### WHAT THE TASK REQUIRES
Leaving nothing out, print each line of the material exactly.

### EXERCISE DATA
{"formula": "Hg15Ni13O28", "sg": "P-3, no. 147", "xc": "DFT (r2SCAN)", "computed energy band gap [eV]": 0.81}
{"formula": "K4HgP2", "sg": "R-3m, no. 166", "xc": "HSE06 with spin-orbit coupling", "computed energy band gap [eV]": 1.70}
{"formula": "Zn6Fe10S21", "sg": "Cm, no. 8", "xc": "hybrid DFT (HSE06)", "computed energy band gap [eV]": 0.00}
{"formula": "Tm3Rh8Sb4", "sg": "Fm-3m", "xc": "hybrid DFT (HSE06)", "remark": "4f levels left out", "computed energy band gap [eV]": 0.00}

### WRITTEN RESPONSE
{"formula": "Hg15Ni13O28", "sg": "P-3, no. 147", "xc": "DFT (r2SCAN)", "computed energy band gap [eV]": 0.81}
{"formula": "K4HgP2", "sg": "R-3m, no. 166", "xc": "HSE06 with spin-orbit coupling", "computed energy band gap [eV]": 1.70}
{"formula": "Zn6Fe10S21", "sg": "Cm, no. 8", "xc": "hybrid DFT (HSE06)", "computed energy band gap [eV]": 0.00}
{"formula": "Tm3Rh8Sb4", "sg": "Fm-3m", "xc": "hybrid DFT (HSE06)", "remark": "4f levels left out", "computed energy band gap [eV]": 0.00}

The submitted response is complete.